Each line from the line containing "La4VZnRu6, R-3m, ML-r2SCAN, 27.6" through the last line of the entries is to be reproduced exactly as it stands.

Information shown ->
------------

Formula, Space group, Theory, Interband ε2 (2 eV)
Sr₂CaZn₃Bi₄, P4̄m2, ML-r²SCAN+rVV10, 17.5
Y₂NiRu, Amm2, ML-r2SCAN, 23.2
GaAg₄, I4/m, ML-r2SCAN, 10.3
La7Ti5Al3Zn8Ga42, P63/mmc, ML-r2SCAN, 31.6
TaTiCu8Pt5, P21/m, ML-r2SCAN, 29.9
La4VZnRu6, R-3m, ML-r2SCAN, 27.6
ScB₁₂, Fm3̄m, ML-r2SCAN, 5.38
TiCuGeAu, Pmmm, ML-r2SCAN, 18.5
SrY₃S₄, Cmmm, ML-r²SCAN+rVV10, 1.09
LiCdZn₂F₈, C2/m, ML-r2SCAN, 0.571
Bi₃Te₂S₂, C2/m, ML-r2SCAN, 17.2
CaZrMn9Al4Ni6, F-43m, ML-r2SCAN, 22.3
TaV₅Mo₄, P4/mmm, ML-r2SCAN, 27.1
LaNiIn, P-62m, ML-r2SCAN, 22.9
Lu3Ni6Li2, Im-3m, ML-r2SCAN, 23.9
CaMgB, P6̄2m, ML-r2SCAN, 9.1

Estimates from a network trained on simulations for possibly hypothetical materials (not first-principles results):

L12 NbRh3 / ML-r2SCAN meta-GGA / spin-orbit-corrected cohesive energy E_coh: 6.10 eV per atom
TaRu3Ga2 [P4/mmm, no. 123] / ML-r2SCAN meta-GGA / spin-orbit-corrected cohesive energy E_coh: 5.76 eV per atom
Ba2Mg3Pt2 [C2/m, no. 12] / ML-r2SCAN meta-GGA / spin-orbit-corrected cohesive energy E_coh: 3.38 eV per atom
HgAs5AuO15 [P312, no. 149] / ML-r2SCAN+rVV10 / spin-orbit-corrected cohesive energy E_coh: 3.85 eV per atom
Ti9CuNiTe4As3 [R3m, no. 160] / ML-r2SCAN meta-GGA / spin-orbit-corrected cohesive energy E_coh: 4.45 eV per atom
Al5CuIn3 [P63/mcm] / ML-r2SCAN meta-GGA / spin-orbit-corrected cohesive energy E_coh: 3.01 eV per atom
Y2Rh3AgSi4 [P-4m2, no. 115] / ML-r2SCAN meta-GGA / spin-orbit-corrected cohesive energy E_coh: 5.45 eV per atom
Y2ZnCu3 [P4mm, no. 99] / ML-r2SCAN meta-GGA / spin-orbit-corrected cohesive energy E_coh: 3.76 eV per atom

Approximate values from a learned model for real and hypothetical materials:

## Ca2MgAu6 in P-3m1
ML-DFT (r2SCAN) results
states at the Fermi level: 0.34 per eV per atom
crystal  functional  work of separation without relaxation [J m⁻²]
Sb(0001)–1L MoS2 interface  ML-r2SCAN+rVV10  0.26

------------

Answer section ->
La4VZnRu6, R-3m, ML-r2SCAN, 27.6
ScB₁₂, Fm3̄m, ML-r2SCAN, 5.38
TiCuGeAu, Pmmm, ML-r2SCAN, 18.5
SrY₃S₄, Cmmm, ML-r²SCAN+rVV10, 1.09
LiCdZn₂F₈, C2/m, ML-r2SCAN, 0.571
Bi₃Te₂S₂, C2/m, ML-r2SCAN, 17.2
CaZrMn9Al4Ni6, F-43m, ML-r2SCAN, 22.3
TaV₅Mo₄, P4/mmm, ML-r2SCAN, 27.1
LaNiIn, P-62m, ML-r2SCAN, 22.9
Lu3Ni6Li2, Im-3m, ML-r2SCAN, 23.9
CaMgB, P6̄2m, ML-r2SCAN, 9.1

Estimates from a network trained on simulations for possibly hypothetical materials (not first-principles results):

L12 NbRh3 / ML-r2SCAN meta-GGA / spin-orbit-corrected cohesive energy E_coh: 6.10 eV per atom
TaRu3Ga2 [P4/mmm, no. 123] / ML-r2SCAN meta-GGA / spin-orbit-corrected cohesive energy E_coh: 5.76 eV per atom
Ba2Mg3Pt2 [C2/m, no. 12] / ML-r2SCAN meta-GGA / spin-orbit-corrected cohesive energy E_coh: 3.38 eV per atom
HgAs5AuO15 [P312, no. 149] / ML-r2SCAN+rVV10 / spin-orbit-corrected cohesive energy E_coh: 3.85 eV per atom
Ti9CuNiTe4As3 [R3m, no. 160] / ML-r2SCAN meta-GGA / spin-orbit-corrected cohesive energy E_coh: 4.45 eV per atom
Al5CuIn3 [P63/mcm] / ML-r2SCAN meta-GGA / spin-orbit-corrected cohesive energy E_coh: 3.01 eV per atom
Y2Rh3AgSi4 [P-4m2, no. 115] / ML-r2SCAN meta-GGA / spin-orbit-corrected cohesive energy E_coh: 5.45 eV per atom
Y2ZnCu3 [P4mm, no. 99] / ML-r2SCAN meta-GGA / spin-orbit-corrected cohesive energy E_coh: 3.76 eV per atom

Approximate values from a learned model for real and hypothetical materials:

## Ca2MgAu6 in P-3m1
ML-DFT (r2SCAN) results
states at the Fermi level: 0.34 per eV per atom
crystal  functional  work of separation without relaxation [J m⁻²]
Sb(0001)–1L MoS2 interface  ML-r2SCAN+rVV10  0.26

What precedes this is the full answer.